__Required action__: From the material beneath, pull every line with the word "atomic".

__Material for the task__:

Se -6.454 -8.575 -1.27
Se -6.562 -4.129 -1.28
Mg -4.264 -4.194 -0.11
Mg -4.204 -12.821 0.035
Mg -4.24 -8.515 0.021
Mg -0.022 -4.231 0.026
Mg -8.849 -3.966 -0.022
Mg -8.519 -8.49 0.208
Se -4.178 -6.297 1.312
Se -8.623 -6.184 1.313
Se -4.278 -10.668 1.428
Se 0.037 -10.733 1.363
Se -4.084 -2.133 1.411
Se 0.099 -2.045 1.404
Se -0.028 -6.398 1.45
Se -8.121 -2.083 1.745
Se -0.46 -14.902 1.807
Cd -6.41 -5.988 2.708
Cd -10.66 -2.116 2.829
Cd -2.091 -10.702 2.922
Cd -2.167 -6.434 3.042
Cd 2.115 -6.411 3.02
Cd -1.98 -2.073 3.006
Cd -6.399 -10.697 3.132
Cd -10.595 -6.418 3.054
Cd -6.035 -2.122 3.193
Se -6.442 -8.12 4.108
Se -6.466 -13.232 4.179
Se -2.195 -8.597 4.557
Se 2.221 -8.537 4.581
Se -2.069 -4.252 4.562
Se -6.297 -4.239 4.685
Se -6.334 -0.04 4.735
Mg -4.529 -8.807 5.85
Mg 0.022 -8.582 5.902
Mg -8.323 -12.559 5.995
Se -6.455 -10.645 5.965
Mg -8.298 -8.742 5.974
Mg -8.508 -4.28 5.98
Mg -4.165 -4.322 6.059
Se -4.381 -6.595 7.203
Se -0.081 -6.493 7.326
Se -4.259 -2.178 7.47
Cd -2.287 -6.826 8.737
Cd -6.352 -6.357 8.933

One interstitial Se atom (Cd12Mg12Se25, charge -1, atomic moments summing to 0.7 μB), loosely relaxed in r2SCAN+rVV10:
49
Lattice="-4.2628 -8.5257 -5.9816 4.2628 -8.5257 5.9816 -8.5257 4.2628 5.9816" pbc="T T T"
Cd -2.149 -6.372 -3.005
Cd -6.791 -6.339 -2.57
Se -2.051 -12.814 -1.4
Se -2.101 -8.519 -1.406
Se -2.103 -4.21 -1.444
Se -6.434 -8.596 -1.267
Se -6.557 -4.104 -1.244
Mg -4.259 -4.183 -0.076
Mg -4.189 -12.806 0.023
Mg -4.224 -8.525 0.03
Mg -0.001 -4.229 0.025
Mg -8.866 -4.015 0.012
Mg -8.543 -8.511 0.155
Se -4.141 -6.309 1.305
Se -8.595 -6.232 1.324
Se -4.247 -10.671 1.43
Se 0.051 -10.716 1.38
Se -0.001 -6.396 1.43
Se -4.137 -2.121 1.435
Se 0.086 -2.059 1.413
Se -8.267 -2.082 1.685
Se -0.41 -14.893 1.86
Cd -6.359 -6.076 2.694
Cd -2.076 -10.685 2.944
Cd -6.406 -10.694 3.047
Cd -10.594 -6.407 3.036
Cd -2.125 -6.436 3.035
Cd 2.13 -6.412 3.004
Cd -2.012 -2.094 2.999
Cd -6.15 -2.123 3.139
Se -6.387 -8.213 4.145
Se -6.405 -13.153 4.184
Se -2.181 -8.581 4.576
Se 2.198 -8.543 4.556
Se -6.315 -4.27 4.62
Se -2.051 -4.261 4.557
Se -6.351 -0.004 4.66
Mg -4.499 -8.745 5.877
Mg 0.027 -8.585 5.912
Mg -8.414 -12.659 5.966
Se -6.76 -10.677 6.031
Mg -8.377 -8.652 5.954
Mg -8.484 -4.279 5.983
Mg -4.175 -4.318 5.995
Se -4.32 -6.552 7.227
Se 0.062 -6.476 7.33
Se -4.27 -2.188 7.425
Cd -2.165 -6.746 8.69
Cd -6.321 -6.369 8.92

One interstitial Mg atom (Cd12Mg13Se24, charge +2), relaxed in r2SCAN+rVV10:
49
Lattice="-4.2628 -8.5257 -5.9816 4.2628 -8.5257 5.9816 -8.5257 4.2628 5.9816" pbc="T T T"
Mg -4.231 -8.533 -3.006
Cd -6.543 -6.24 -2.998
Se -6.27 -8.534 -1.488
Se -2.189 -8.528 -1.488
Se -2.099 -12.871 -1.424
Se -6.369 -4.235 -1.387
Se -2.107 -4.165 -1.386
Mg -4.237 -12.783 -0.019
Mg -8.518 -4.254 -0.003
Mg -4.245 -4.271 0.02
Mg -4.231 -8.526 0.211
Se -4.228 -10.704 1.446
Se -0.028 -10.679 1.383
Se -8.424 -6.412 1.369
Se -0.008 -6.374 1.369
Se -8.481 -2.123 1.398
Se -4.291 -2.116 1.39
Se 0.02 -15.009 1.472
Se -4.233 -6.36 1.471
Se 0.039 -2.041 1.459
Cd -6.386 -10.664 2.962
Cd -2.106 -10.649 3.011
Cd -10.447 -6.563 2.978
Cd -6.359 -6.416 3.039
Cd -2.082 -6.423 3.001
Cd -2.261 -2.304 2.967
Cd -6.387 -2.124 3.006
Cd -10.485 -1.943 3.011
Se -6.332 -12.804 4.503
Se 2.113 -8.511 4.476
Se -6.408 -4.259 4.546
Se -6.352 0.031 4.539
Se -6.384 -8.568 4.562
Se -2.109 -8.532 4.554
Se -2.112 -4.307 4.578
Mg 0.023 -8.527 5.939
Mg -8.47 0.004 5.943
Mg -8.495 -8.53 5.956
Mg -4.239 -8.519 5.954
Mg -8.488 -4.269 5.994
Mg -4.272 -4.28 5.958
Mg -4.243 -0.015 5.954
Se -0.017 -6.402 7.348
Se -4.217 -2.131 7.343
Se -4.268 -6.401 7.37
Cd -6.402 -6.37 8.892
Cd -2.146 -6.396 8.911
Cd -6.367 -2.144 8.863
Mg -4.246 -4.255 11.721

Se in place of one Mg atom (Cd12Mg11Se25, charge +2), relaxed in r2SCAN+rVV10:
48
Lattice="-4.2628 -8.5257 -5.9816 4.2628 -8.5257 5.9816 -8.5257 4.2628 5.9816" pbc="T T T"
Cd -6.488 -6.416 -2.916
Se -2.152 -12.789 -1.416
Se -6.378 -8.538 -1.405
Se -2.134 -8.534 -1.389
Se -6.429 -4.26 -1.43
Se -2.169 -4.27 -1.427
Mg -4.286 -12.76 0
Mg -4.262 -8.538 0.036
Se -12.777 -4.265 0.003
Mg -4.302 -4.292 0.004
Mg -8.495 -4.266 0.072
Se -0.007 -10.666 1.439
Se -8.524 -6.413 1.419
Se -4.275 -6.404 1.424
Se -0.006 -6.382 1.43
Se -8.524 -2.11 1.405
Se -4.272 -2.141 1.394
Se -0.007 -14.908 1.472
Se -4.263 -10.67 1.453
Se -0.001 -2.142 1.455
Cd -6.421 -10.534 2.928
Cd -2.134 -10.643 3.007
Cd -10.56 -6.374 3.047
Cd -6.387 -6.385 2.996
Cd -2.153 -6.398 2.975
Cd -10.555 -2.164 3.047
Cd -6.394 -2.149 2.982
Cd -2.244 -2.121 3.037
Se -6.42 -12.792 4.513
Se -2.067 -8.513 4.549
Se 2.172 -8.525 4.501
Se -2.114 -4.265 4.529
Se -6.376 -8.516 4.576
Se -6.404 -4.26 4.551
Se -6.389 -0.012 4.555
Mg -8.522 -8.473 5.922
Mg -4.212 -8.52 5.947
Mg -4.257 -4.259 5.926
Mg -8.537 -0.053 5.905
Mg -0.01 -8.513 6.044
Mg -8.506 -4.263 5.995
Mg -4.258 -0.004 5.97
Se -4.255 -6.381 7.357
Se 0.001 -6.362 7.406
Se -4.259 -2.144 7.367
Cd -6.365 -6.506 8.887
Cd -2.161 -6.506 8.904
Cd -6.372 -2.023 8.888

Se in place of one Mg atom (Cd12Mg11Se25, charge -2), relaxed in r2SCAN+rVV10:
48
Lattice="-4.2628 -8.5257 -5.9816 4.2628 -8.5257 5.9816 -8.5257 4.2628 5.9816" pbc="T T T"
Cd -2.226 -10.807 -3.032
Cd -6.893 -6.519 -2.763
Se -2.125 -8.591 -1.502
Se -2.032 -4.323 -1.458
Se -2.078 -12.905 -1.418
Se -6.473 -8.706 -1.396
Se -6.546 -4.215 -1.313
Mg -4.24 -4.316 -0.164
Mg -4.26 -8.562 -0.097
Mg -8.689 -4.201 0.048
Mg 0.022 -4.225 0.057
Se -4.247 -10.706 1.327
Se 0.029 -10.665 1.273
Se -4.236 -6.424 1.316
Se -4.209 -2.22 1.349
Se 0.047 -2.067 1.326
Se -8.552 -6.397 1.41
Se 0.052 -6.426 1.396
Se -8.414 -2.065 1.433
Se -0.426 -14.095 2.295
Cd -2.083 -10.784 2.872
Cd -2.105 -6.461 2.917
Cd -6.369 -6.362 2.889
Cd -2.011 -2.256 2.85
Cd -10.648 -2.224 2.864
Cd -6.344 -10.729 2.977
Cd 2.033 -10.64 3.02
Cd -6.281 -2.112 2.955
Cd 2.123 -6.613 3.09
Se -6.33 -8.489 4.427
Se -6.43 -12.816 4.511
Se -2.11 -8.613 4.452
Se -6.359 -4.258 4.503
Se -2.12 -4.339 4.52
Se -6.378 -0.019 4.56
Se 2.247 -8.649 4.651
Mg 0.056 -8.629 5.859
Mg -4.236 -8.537 5.898
Mg 0.038 -4.355 5.945
Mg -8.52 -4.254 5.906
Mg -8.419 -8.742 5.962
Mg -4.247 -4.289 5.967
Mg -4.301 -0.055 6.047
Se -7.891 -11.278 6.55
Se -0.185 -6.509 7.329
Se -4.354 -6.434 7.347
Se -4.281 -2.192 7.433
Cd -2.282 -6.398 8.979

Se in place of one Mg atom (Cd12Mg11Se25, charge +1, atomic moments summing to 0.6 μB), relaxed in r2SCAN+rVV10:
48
Lattice="-4.2628 -8.5257 -5.9816 4.2628 -8.5257 5.9816 -8.5257 4.2628 5.9816" pbc="T T T"
Cd -6.499 -6.4 -2.947
Se -2.157 -12.809 -1.419
Se -6.387 -8.534 -1.423
Se -2.139 -8.528 -1.433
Se -6.389 -4.251 -1.436
Se -2.144 -4.237 -1.433
Mg -4.256 -8.533 0.004
Mg -0.007 -8.523 -0.004
Mg -8.464 -4.268 0.043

__Exercise solution__:
One interstitial Se atom (Cd12Mg12Se25, charge -1, atomic moments summing to 0.7 μB), loosely relaxed in r2SCAN+rVV10:
Se in place of one Mg atom (Cd12Mg11Se25, charge +1, atomic moments summing to 0.6 μB), relaxed in r2SCAN+rVV10:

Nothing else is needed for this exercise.